What to work on: Nothing outside the range is wanted. Repeat exactly the lines below from the one with "8. Ca2(CO3)F2 (space" through the one with "mass 42 m_0".
··· Data under study ···
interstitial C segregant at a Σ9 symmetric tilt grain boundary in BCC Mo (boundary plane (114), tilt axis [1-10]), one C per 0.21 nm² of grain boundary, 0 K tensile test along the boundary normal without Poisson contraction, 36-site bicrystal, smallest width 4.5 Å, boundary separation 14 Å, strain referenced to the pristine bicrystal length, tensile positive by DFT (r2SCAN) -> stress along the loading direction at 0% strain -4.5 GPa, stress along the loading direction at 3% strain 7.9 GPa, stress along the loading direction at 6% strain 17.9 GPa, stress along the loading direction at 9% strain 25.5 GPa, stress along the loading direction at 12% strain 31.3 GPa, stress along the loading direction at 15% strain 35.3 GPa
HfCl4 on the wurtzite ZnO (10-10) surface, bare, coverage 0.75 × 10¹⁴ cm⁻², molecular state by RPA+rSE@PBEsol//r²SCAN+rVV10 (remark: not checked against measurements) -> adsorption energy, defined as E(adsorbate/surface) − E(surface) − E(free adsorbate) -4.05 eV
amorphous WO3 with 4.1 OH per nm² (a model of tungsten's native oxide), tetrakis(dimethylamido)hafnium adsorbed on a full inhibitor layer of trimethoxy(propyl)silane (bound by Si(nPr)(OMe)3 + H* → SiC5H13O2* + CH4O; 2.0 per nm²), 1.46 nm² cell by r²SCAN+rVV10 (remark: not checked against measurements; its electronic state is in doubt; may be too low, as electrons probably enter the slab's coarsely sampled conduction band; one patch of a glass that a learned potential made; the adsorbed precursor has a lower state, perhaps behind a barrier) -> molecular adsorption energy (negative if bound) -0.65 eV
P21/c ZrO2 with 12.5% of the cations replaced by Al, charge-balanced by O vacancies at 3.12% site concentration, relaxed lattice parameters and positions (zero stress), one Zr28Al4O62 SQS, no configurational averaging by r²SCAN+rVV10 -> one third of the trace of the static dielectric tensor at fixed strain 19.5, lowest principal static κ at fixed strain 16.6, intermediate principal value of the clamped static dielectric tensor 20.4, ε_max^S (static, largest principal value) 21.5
···
··· Data under study ···
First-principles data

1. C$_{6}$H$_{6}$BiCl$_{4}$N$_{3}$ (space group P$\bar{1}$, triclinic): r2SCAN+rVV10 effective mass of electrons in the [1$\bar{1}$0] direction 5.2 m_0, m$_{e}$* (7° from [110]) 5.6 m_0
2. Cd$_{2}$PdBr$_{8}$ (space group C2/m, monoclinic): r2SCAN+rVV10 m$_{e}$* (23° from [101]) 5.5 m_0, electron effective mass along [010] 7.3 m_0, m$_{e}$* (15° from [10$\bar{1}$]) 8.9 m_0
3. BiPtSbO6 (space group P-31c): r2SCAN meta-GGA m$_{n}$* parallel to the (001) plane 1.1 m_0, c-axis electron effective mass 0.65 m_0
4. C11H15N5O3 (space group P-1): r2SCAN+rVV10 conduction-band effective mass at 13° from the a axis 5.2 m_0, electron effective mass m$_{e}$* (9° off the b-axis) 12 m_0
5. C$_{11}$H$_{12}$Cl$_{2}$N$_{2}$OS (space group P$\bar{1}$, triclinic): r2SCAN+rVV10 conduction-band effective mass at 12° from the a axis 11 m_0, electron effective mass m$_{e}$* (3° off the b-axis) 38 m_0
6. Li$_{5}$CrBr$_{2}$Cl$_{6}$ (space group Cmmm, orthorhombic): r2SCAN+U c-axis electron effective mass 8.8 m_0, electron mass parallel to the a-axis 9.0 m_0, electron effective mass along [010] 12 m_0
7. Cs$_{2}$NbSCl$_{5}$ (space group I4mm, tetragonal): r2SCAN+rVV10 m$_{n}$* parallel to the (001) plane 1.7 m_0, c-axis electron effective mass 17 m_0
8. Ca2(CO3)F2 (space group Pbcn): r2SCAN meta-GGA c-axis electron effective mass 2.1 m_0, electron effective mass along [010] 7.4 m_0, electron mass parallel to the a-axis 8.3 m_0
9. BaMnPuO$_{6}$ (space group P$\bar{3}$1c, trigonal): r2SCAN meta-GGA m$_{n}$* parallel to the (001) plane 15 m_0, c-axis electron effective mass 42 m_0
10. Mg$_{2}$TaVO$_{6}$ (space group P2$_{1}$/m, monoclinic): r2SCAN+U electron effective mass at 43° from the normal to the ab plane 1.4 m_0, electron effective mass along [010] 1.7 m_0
···
··· Data under study ···
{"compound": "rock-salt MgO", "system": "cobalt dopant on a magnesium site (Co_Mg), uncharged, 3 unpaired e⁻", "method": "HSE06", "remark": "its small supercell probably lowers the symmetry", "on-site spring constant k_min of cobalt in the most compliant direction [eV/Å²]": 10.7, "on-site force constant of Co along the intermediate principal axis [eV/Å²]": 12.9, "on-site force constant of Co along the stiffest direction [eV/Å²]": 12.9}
···
Your solution:
8. Ca2(CO3)F2 (space group Pbcn): r2SCAN meta-GGA c-axis electron effective mass 2.1 m_0, electron effective mass along [010] 7.4 m_0, electron mass parallel to the a-axis 8.3 m_0
9. BaMnPuO$_{6}$ (space group P$\bar{3}$1c, trigonal): r2SCAN meta-GGA m$_{n}$* parallel to the (001) plane 15 m_0, c-axis electron effective mass 42 m_0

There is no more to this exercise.